▶ _What to work on_
Transcribe each line below without altering anything.
----
DFT results

## Li2HPS4 (space group P1), -1% axial strain in the [100] direction
DFT-HSE06 results
lattice parameter c: 6.380 angstrom
density: 1.894 g/cm^3
average nearest-neighbor distance ⟨dNN⟩: 1.946 angstrom
mean ε_trans: 0.403 %

## Cu3PTe4 (space group P-43m)
MACE-MPA-0 (machine-learned potential) results
remark: without LO-TO splitting
maximum zone-center phonon frequency (no LO-TO splitting): 232 cm⁻¹

## Mo2PtCo5 intermetallic (space group Amm2)
DFT (LDA) results
remark: doubtful: it includes the strain energy of another functional's geometry
ΔHf: -0.1 eV/atom

## C28Cl14O6 (space group P21/c)
HSEsol results
theoretical minimum direct band gap: 1.356 eV

## AgSb2Br12 (space group P-1), +2.4% (001) biaxial strain
rVV10 results
mean density of states in a window of roughly ±0.4 eV centred on EF: 0.602 states/eV per atom
strain energy: 2.102 meV/atom
half-trace of the in-plane stress tensor (compression negative): 0.488 GPa

## MoSe2 (molybdenum selenide) (space group R-3m)
r²SCAN+rVV10 results
atomic volume: 20 A^3/atom

## Cs2UO4 (space group Cmmm)
DFT-PBEsol results
atomic volume: 26 A^3/atom

## Tl2O (thallium oxide), 2D form
DFT-r2SCAN results
remark: without LO-TO splitting
maximum zone-center phonon frequency (no LO-TO splitting): 412 cm⁻¹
----
▶ _Exercise solution_
DFT results

## Li2HPS4 (space group P1), -1% axial strain in the [100] direction
DFT-HSE06 results
lattice parameter c: 6.380 angstrom
density: 1.894 g/cm^3
average nearest-neighbor distance ⟨dNN⟩: 1.946 angstrom
mean ε_trans: 0.403 %

## Cu3PTe4 (space group P-43m)
MACE-MPA-0 (machine-learned potential) results
remark: without LO-TO splitting
maximum zone-center phonon frequency (no LO-TO splitting): 232 cm⁻¹

## Mo2PtCo5 intermetallic (space group Amm2)
DFT (LDA) results
remark: doubtful: it includes the strain energy of another functional's geometry
ΔHf: -0.1 eV/atom

## C28Cl14O6 (space group P21/c)
HSEsol results
theoretical minimum direct band gap: 1.356 eV

## AgSb2Br12 (space group P-1), +2.4% (001) biaxial strain
rVV10 results
mean density of states in a window of roughly ±0.4 eV centred on EF: 0.602 states/eV per atom
strain energy: 2.102 meV/atom
half-trace of the in-plane stress tensor (compression negative): 0.488 GPa

## MoSe2 (molybdenum selenide) (space group R-3m)
r²SCAN+rVV10 results
atomic volume: 20 A^3/atom

## Cs2UO4 (space group Cmmm)
DFT-PBEsol results
atomic volume: 26 A^3/atom

## Tl2O (thallium oxide), 2D form
DFT-r2SCAN results
remark: without LO-TO splitting
maximum zone-center phonon frequency (no LO-TO splitting): 412 cm⁻¹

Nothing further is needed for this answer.